**Prompt**:
Among the entries below, determine how many lines contain the word "checked" and state only that figure.

BEGIN Exercise inputs

Estimates only: a machine-learned model predicted what each named method would give, and no value below is a calculation or measurement. Some random noise has been added.

For Be on Si's site next to P on Ge's site in zinc-blende SiGe (F-43m, an ordered alloy), the surrogate HSE06 E_bind (neutral pair from neutral constituents, positive = bound) is 2.1 eV.
The short answer is that the surrogate HSE06 binding energy for neutral pair from neutral constituents (isolated defects minus complex) for the complex formed by a substitutional Sb impurity at the Si site and the H interstitial (Sb_Si–H_i) in zinc-blende Si0.5Ge0.5 (F-43m, ordered alloy) is 0.9 eV.
Result for TiN(001) in contact with fluorite-type NiSi2(110) across an interface containing 6.1 atoms/nm² of H (remark: not checked against measurements), surrogate r2SCAN level, relaxed work of separation (impurity left on the energetically preferred surface): 0.36 J m⁻².
Next is one B atom in an interstitial position at the Sn/Si(110) interface (remark: an idealized interface), where surrogate r2SCAN puts the dopant segregation energy at -2.43 eV.
The short answer is that the surrogate r2SCAN interfacial work of separation (both surfaces relaxed, impurity retained by the one that binds it more strongly) for zircon-type ZrSiO4(101) covered first with 9.6e14 atoms/cm² of B and then with Sn(100) (remark: not checked against measurements) is 0.6 J m⁻².
For the dopant-decorated vacancy Mg3V in diamond-cubic germanium (Fd-3m) (remark: all defects neutral), the overall binding energy at the surrogate HSE06 level of theory is 3.3 eV.
If surrogate HSE06 is used for substitutional vanadium on the boron site adjacent to niobium at an interstitial site in hexagonal BN, the resulting binding energy (positive if they attract) (between neutral defects) is 2.3 eV.
This section concerns the Mn_i–Se_Si center in Si-I, whose binding energy (positive if bound) for neutral defects in surrogate HSE06 is about 0.5 eV.
For reference, the surrogate r2SCAN work of separation (relaxed separated slabs minus the joined interface, per unit area, with the impurity on its preferred side) for an interface holding 3.4 Cl atoms per square nanometre between Cr(110) and rock salt-type ZrN(110) (remark: not checked against measurements) is about 1.0 J m⁻².
Result for Cd at a substitutional site next to the W interstitial in Si-I, surrogate HSE06 level, binding energy of the complex for neutral pair from neutral constituents (positive means attraction): about 1.8 eV.
When interstitial Mn at the interface that Si(111) forms with IrGe (remark: an idealized interface) is treated with surrogate r2SCAN, the interfacial dopant segregation energy is -1.0 eV.
If you need the interface segregation energy for one Cl atom in an interstitial position where Hf (hcp) meets Si(100) (remark: an idealized interface), surrogate r2SCAN gives -1.47 eV.
Modelling an interface holding a sheet density of 3.5e14 O atoms per cm² between Ag(001) and delafossite-type PtCoO2(01-12) (remark: this method has passed no lab check, and failed one on pairs that react) with surrogate r2SCAN+rVV10, one finds that the work of separation (relaxed, with the impurity staying on whichever surface gives the lower energy) is about 1.96 J m⁻².
The surrogate HSE06 data give the pairing energy for neutral pair from neutral constituents (isolated defects minus complex) for Zr at a substitutional site paired with Zn at a substitutional site in diamond cubic silicon as 1.16 eV.

In place of calculations or measurements, all entries below give a machine-learned model's estimate of what the named method would yield. Some random noise has been added.

The ML-HSE06 hybrid DFT prediction for the binding energy (positive if they attract) (between neutral defects) of the complex formed by a gold interstitial defect and a hafnium interstitial defect in A-lanthanum sesquioxide is 3.79 eV.
The entry for 1L-WSe2 with an extra lithium atom on the monolayer sitting right next to sulfur on the Se sublattice records the ML-HSE06 hybrid DFT pair stabilization energy (energy saved by combining two neutral defects into a neutral complex) as 0.7 eV.
ML-HSE06 hybrid DFT puts the pairing energy (neutral defects, positive if bound) for a hafnium vacancy next to calcium replacing hafnium in HfZrO4 (Pc, alloy in an ordered configuration) at about 0.1 eV.
Applied to the (B<sub>i</sub> + Va<sub>Ca</sub>) complex in fluorite calcium fluoride, ML-HSE06 hybrid DFT gives the E<sub>bind</sub> for neutral defects (energy cost of separating the pair) as about 12.3 eV.
Our ML-HSE06 hybrid DFT estimate of the E_bind for neutral defects (positive means attraction) for zinc incorporated on the scandium sublattice adjacent to the ruthenium interstitial (Zn_Sc–Ru_i) in cubic Sc2O3 is 4.62 eV.
The pairing energy (isolated neutral defects minus neutral pair, positive if bound) obtained with ML-HSE06 hybrid DFT for a complex of the Se vacancy and a single zinc adatom at nearest-neighbour separation in 1L-WSe2 is 2.6 eV.
Estimated E$_b$ for neutral pair from neutral constituents (isolated defects minus complex) for the In$_{Hf}$–Mo$_{Hf}$ center in m-hafnium oxide (ML-HSE06 hybrid DFT): 1.7 eV.
With exchange and correlation described by ML-HSE06 hybrid DFT, the neutral complex binding energy for the hydrogen adatom and a single antimony atom replacing S side by side in 1L-MoS2 is 1.49 eV.
The pairing energy for neutral defects (positive if bound) obtained with ML-HSE06 hybrid DFT for the V_O–Cr_i complex in B1 MgO is 3.5 eV.
System: a Br–Li defect pair (Br_Se–Li_Zn) in zincblende ZnSe; functional: ML-HSE06 hybrid DFT; complex binding energy (neutral pair from neutral constituents, positive means attraction): 2.85 eV.
Method: ML-HSE06 hybrid DFT; property: binding energy (positive if they attract) (between neutral defects); structure: an interstitial nickel atom complexed with a missing silicon atom (Ni_i–v_Si) in hafnon (hafnium silicate); value: 9.4 eV.
Evaluating the Eb for neutral pair from neutral constituents (positive if bound) for Zn_Ti-Ti_i in rutile titanium dioxide (P42/mnm) with ML-HSE06 hybrid DFT gives 4.34 eV.
For the V_As-Fe_Ga associate in CuAu-type In0.5Ga0.5As (modeled as an ordered alloy), the ML-HSE06 hybrid DFT pair binding energy for neutral pair from neutral constituents (positive = bound) is about 0.27 eV.
ML-HSE06 hybrid DFT puts the Eb (neutral defects, positive means attraction) for the Li_{i}–Be_{La} pair in rhombohedral lanthanum aluminate (R-3c) at 5.7 eV.
ML-HSE06 hybrid DFT predicts the complex binding energy (neutral defects, > 0 is attractive) for a pair made of an interstitial Co atom and an interstitial Li atom in zinc-blende silicon carbide to be 1.0 eV.
With exchange and correlation described by ML-HSE06 hybrid DFT, the binding energy (positive if they attract) (between neutral defects) for Al on Ga's site next to Li on Ga's site in zinc-blende GaP (F-43m) is 0.52 eV.
We consider the C_O–W_Al center in corundum (aluminium oxide), for which the ML-HSE06 hybrid DFT binding energy (positive if they attract) (between neutral defects) is 3.8 eV.
Our ML-HSE06 hybrid DFT estimate of the binding energy of the complex (energy cost of separating the pair) for neutral defects for a vacancy of S next to interstitial S in 2H-MoS2 (P63/mmc) is 5.0 eV.
Machine-learning estimates, not calculations

When a Ta–P defect pair (Ta$_{\mathrm{Si}}$–P$_{\mathrm{Si}}$) in diamond cubic silicon is calculated with ML-predicted HSE06 (remark: shallow levels aren't counted), the ε(+1/0) − E$_v$ is 0.82 eV.
When a Ni–Cl defect pair (Ni$_{\mathrm{i}}$–Cl$_{\mathrm{O}}$) in β-gallia [C2/m] is calculated with ML-predicted HSE06 (remark: shallow levels aren't counted), the ε(+2/+1) − E$_v$ is 2.81 eV.
We ran estimated HSE06 on interstitial Be next to interstitial Cr in θ-Al2O3 [C2/m] (remark: shallow levels aren't counted) and found that its ε(+3/+2) − E$_v$ is 3.34 eV.
We ran ML-estimated HSE06 on a Co–Be defect pair (Co$_{\mathrm{i}}$–Be$_{\mathrm{i}}$) in cubic diamond (carbon) (remark: shallow levels aren't counted) and found that its ε(0/-1) − E$_v$ is 4.95 eV.
We ran ML-HSE06 on a Li–Be defect pair (Li$_{\mathrm{Y}}$–Be$_{\mathrm{Y}}$) in C-type yttrium(III) oxide (remark: shallow levels aren't counted) and found that its ε(-2/-3) − E$_v$ is 2 eV.
When Be on Ga's site next to interstitial Cu in wurtzite GaN [P63mc] is calculated with ML-estimated HSE06 (remark: shallow levels aren't counted), the ε(+1/0) − E$_v$ is 1.34 eV.
We ran ML-predicted HSE06 on a Co–Re defect pair (Co$_{\mathrm{i}}$–Re$_{\mathrm{Hf}}$) in m-hafnium dioxide (remark: shallow levels aren't counted) and found that its ε(+4/+3) − E$_v$ is 2.08 eV.
When a Zn–F defect pair (Zn$_{\mathrm{Ga}}$–F$_{\mathrm{As}}$) in zincblende gallium(III) arsenide is calculated with surrogate HSE06 (remark: shallow levels aren't counted), the ε(+1/-1) − E$_v$ is 1.06 eV.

END Exercise inputs

**Task result**:
3